ABOUT THIS TASK: Looking at the data, count the lines where the word "atoms" occurs and answer with only the number.
=== Section Start ===
Simulation summary

When the dissociation step *MoO(CH$_{2}$CHCH$_{2}$) → *MoO + *CH$_{2}$CHCH$_{2}$ on the (110) facet of Mo is calculated with harmonic transition-state theory on RPBE//rev-vdW-DF2 (remark: no saddle, as the path falls straight to the products), the log10 of the rate constant of the forward reaction in s⁻¹ at 200 °C is -1.3, the log10 of the rate constant of the forward reaction in s⁻¹ at 300 °C is 1.1, the log10 of the rate constant of the forward reaction in s⁻¹ at 400 °C is 2.7 and the base-10 logarithm of the per-site reverse rate constant in s⁻¹ at 300 °C and unit coverages is 5.3.
We ran harmonic transition-state theory on rev-vdW-DF2 on the reaction Zn(C2H5)2F* → Zn(C2H5)F* + C2H5* on Ru(0001) (remark: this method missed its lab check on barriers) and found that its log10 of the rate constant of the forward reaction in s⁻¹ at 200 °C is 12.2, its log10 of the rate constant of the forward reaction in s⁻¹ at 300 °C is 12.3, its log10 of the rate constant of the forward reaction in s⁻¹ at 400 °C is 12.4 and its base-10 logarithm of the per-site reverse rate constant in s⁻¹ at 300 °C and unit coverages is 6.8.
We ran harmonic transition-state theory on optB88-vdW//rev-vdW-DF2 on cyclo[C(CO)CHCHCHCH]_ads → cyclo[C(C)CHCHCHCH]_ads + O_ads at the rhodium (211) surface (remark: the same calculation in rev-vdW-DF2 missed its lab check on barriers) and found that its log10 of the rate constant of the forward reaction in s⁻¹ at 200 °C is 3.2, its log10 of the rate constant of the forward reaction in s⁻¹ at 300 °C is 4.8, its log10 of the rate constant of the forward reaction in s⁻¹ at 400 °C is 6.0, its base-10 logarithm of the per-site reverse rate constant in s⁻¹ at 300 °C and unit coverages is 3.1 and its log10 of the probability of reaction per surface impingement from the gas at 300 °C is 0.0.
When CHCCHC(a) → CHCCH(a) + C(a) on the iridium (111) surface is calculated with harmonic transition-state theory on optB88-vdW//rev-vdW-DF2 (remark: the same calculation in rev-vdW-DF2 missed its lab check on barriers), the log10 of the rate constant of the forward reaction in s⁻¹ at 200 °C is -2.8, the log10 of the rate constant of the forward reaction in s⁻¹ at 300 °C is 0.0, the log10 of the rate constant of the forward reaction in s⁻¹ at 400 °C is 2.0 and the base-10 logarithm of the per-site reverse rate constant in s⁻¹ at 300 °C and unit coverages is 0.9.
We ran harmonic transition-state theory on r2SCAN+rVV10//rev-vdW-DF2 on the reaction SiI2N(CH3)2* → SiIN(CH3)2* + I* on Si-terminated tetragonal MoSi2(112) (remark: the same calculation in rev-vdW-DF2 missed its lab check on barriers; the saddle has no imaginary mode on a rigid slab) and found that its log10 of the rate constant of the forward reaction in s⁻¹ at 200 °C is 11.9, its log10 of the rate constant of the forward reaction in s⁻¹ at 300 °C is 12.0, its log10 of the rate constant of the forward reaction in s⁻¹ at 400 °C is 12.1 and its base-10 logarithm of the per-site reverse rate constant in s⁻¹ at 300 °C and unit coverages is 8.9.
We ran harmonic transition-state theory on RPBE//rev-vdW-DF2 on Al(C$_{2}$H$_{5}$)$_{3}$I(ads) → Al(C$_{2}$H$_{5}$)$_{2}$I(ads) + C$_{2}$H$_{5}$(ads) on γ-TiAl(110) with Al termination and found that its log10 of the rate constant of the forward reaction in s⁻¹ at 200 °C is 7.4, its log10 of the rate constant of the forward reaction in s⁻¹ at 300 °C is 8.3, its log10 of the rate constant of the forward reaction in s⁻¹ at 400 °C is 9.0 and its base-10 logarithm of the per-site reverse rate constant in s⁻¹ at 300 °C and unit coverages is 7.0.
When the reaction Ti(CH3)* + H* → Ti* + CH4* on Si-terminated C54-TiSi2(111) is calculated with harmonic transition-state theory on RPBE//rev-vdW-DF2 (remark: the saddle is only one stage's, and another may be higher; DFT didn't follow the whole path), the log10(k$_{f}$/s⁻¹) at 200 °C, per site at unit coverages is 8.0, the log10(k$_{f}$/s⁻¹) at 300 °C, per site at unit coverages is 8.7, the log10(k$_{f}$/s⁻¹) at 400 °C, per site at unit coverages is 9.2 and the base-10 logarithm of the per-site reverse rate constant in s⁻¹ at 300 °C and unit coverages is 6.3.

Simulation summary

isolated neutral Mo–Xe diatomic system, lowest electronic state found, spin-unrestricted by scalar-relativistic r²SCAN → excess of α over β electrons at an interatomic distance of 0.35 Å 0.00, excess of α over β electrons at an interatomic distance of 0.4 Å 2, excess of α over β electrons at an interatomic distance of 0.45 Å 4, excess of α over β electrons at an interatomic distance of 0.5 Å 4, excess of α over β electrons at an interatomic distance of 0.6 Å 2, excess of α over β electrons at an interatomic distance of 0.7 Å 2
isolated neutral Na–Kr diatomic system, lowest electronic state found, spin-unrestricted by scalar-relativistic MP2 (remark: unlike r2SCAN's) → excess of α over β electrons at an interatomic distance of 0.3 Å 1
isolated neutral Ar–Bi diatomic system, lowest electronic state found, spin-unrestricted by scalar-relativistic r²SCAN → excess of α over β electrons at an interatomic distance of 3.5 Å 3, excess of α over β electrons at an interatomic distance of 3.75 Å 3
isolated neutral As–Sb diatomic system, lowest electronic state found, spin-unrestricted by scalar-relativistic Hartree-Fock (remark: unlike r2SCAN's) → excess of α over β electrons at an interatomic distance of 0.3 Å 2
isolated neutral Mg–I diatomic system, lowest electronic state found, spin-unrestricted by scalar-relativistic r²SCAN → excess of α over β electrons at an interatomic distance of 1.1 Å 1, excess of α over β electrons at an interatomic distance of 1.2 Å 1, excess of α over β electrons at an interatomic distance of 1.3 Å 1, excess of α over β electrons at an interatomic distance of 1.4 Å 1, excess of α over β electrons at an interatomic distance of 1.5 Å 1, excess of α over β electrons at an interatomic distance of 1.6 Å 1
isolated neutral C–Hf diatomic system, lowest electronic state found, spin-unrestricted by scalar-relativistic r²SCAN → excess of α over β electrons at an interatomic distance of 0.9 Å 2, excess of α over β electrons at an interatomic distance of 1 Å 2, excess of α over β electrons at an interatomic distance of 1.1 Å 2, excess of α over β electrons at an interatomic distance of 1.3 Å 2, excess of α over β electrons at an interatomic distance of 1.4 Å 2, excess of α over β electrons at an interatomic distance of 1.5 Å 2
isolated neutral Be–Re diatomic system, lowest electronic state found, spin-unrestricted by scalar-relativistic r²SCAN → excess of α over β electrons at an interatomic distance of 0.15 Å 1, excess of α over β electrons at an interatomic distance of 0.2 Å 1, excess of α over β electrons at an interatomic distance of 0.25 Å 1, excess of α over β electrons at an interatomic distance of 0.3 Å 1, excess of α over β electrons at an interatomic distance of 0.35 Å 1, excess of α over β electrons at an interatomic distance of 0.4 Å 1
isolated neutral Li–S diatomic system, lowest electronic state found, spin-unrestricted by scalar-relativistic r²SCAN → excess of α over β electrons at an interatomic distance of 0.6 Å 1, excess of α over β electrons at an interatomic distance of 0.7 Å 1, excess of α over β electrons at an interatomic distance of 0.8 Å 1, excess of α over β electrons at an interatomic distance of 0.9 Å 1, excess of α over β electrons at an interatomic distance of 1 Å 1, excess of α over β electrons at an interatomic distance of 1.1 Å 1
isolated neutral Li–Co diatomic system, lowest electronic state found, spin-unrestricted by scalar-relativistic CCSD(T) (remark: unlike r2SCAN's) → excess of α over β electrons at an interatomic distance of 1 Å 0.00
isolated neutral Ge–Cs diatomic system, lowest electronic state found, spin-unrestricted by scalar-relativistic r²SCAN (remark: spin-contaminated, so the true ground state's may differ) → excess of α over β electrons at an interatomic distance of 0.5 Å 1
isolated neutral H–Ta diatomic system, lowest electronic state found, spin-unrestricted by scalar-relativistic MP2 (remark: unlike r2SCAN's) → excess of α over β electrons at an interatomic distance of 0.35 Å 4, excess of α over β electrons at an interatomic distance of 0.4 Å 4, excess of α over β electrons at an interatomic distance of 0.9 Å 2, excess of α over β electrons at an interatomic distance of 1 Å 2, excess of α over β electrons at an interatomic distance of 1.1 Å 2, excess of α over β electrons at an interatomic distance of 1.2 Å 2
isolated neutral Rb–Mo diatomic system, lowest electronic state found, spin-unrestricted by scalar-relativistic r²SCAN → excess of α over β electrons at an interatomic distance of 1.4 Å 3, excess of α over β electrons at an interatomic distance of 1.5 Å 3, excess of α over β electrons at an interatomic distance of 1.6 Å 3, excess of α over β electrons at an interatomic distance of 1.8 Å 3, excess of α over β electrons at an interatomic distance of 2 Å 5, excess of α over β electrons at an interatomic distance of 2.2 Å 5
an isolated pair of neutral B and Fe atoms, lowest electronic state found, spin-unrestricted by scalar-relativistic r²SCAN → excess of α over β electrons at an interatomic distance of 1.4 Å 3
isolated neutral Co–Cd diatomic system, lowest electronic state found, spin-unrestricted by scalar-relativistic r²SCAN → excess of α over β electrons at an interatomic distance of 2 Å 3, excess of α over β electrons at an interatomic distance of 2.2 Å 3, excess of α over β electrons at an interatomic distance of 2.4 Å 3
an isolated pair of neutral Cr and Br atoms, lowest electronic state found, spin-unrestricted by scalar-relativistic LDA (remark: unlike r2SCAN's) → excess of α over β electrons at an interatomic distance of 1 Å 1, excess of α over β electrons at an interatomic distance of 1.2 Å 3, excess of α over β electrons at an interatomic distance of 1.3 Å 3, excess of α over β electrons at an interatomic distance of 1.4 Å 3
isolated neutral P–Ti diatomic system, lowest electronic state found, spin-unrestricted by scalar-relativistic r²SCAN → excess of α over β electrons at an interatomic distance of 0.45 Å 1, excess of α over β electrons at an interatomic distance of 0.5 Å 1, excess of α over β electrons at an interatomic distance of 0.7 Å 3, excess of α over β electrons at an interatomic distance of 0.9 Å 3, excess of α over β electrons at an interatomic distance of 1 Å 3, excess of α over β electrons at an interatomic distance of 1.1 Å 3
=== Section End ===
SOLUTION TO THIS EXERCISE: 2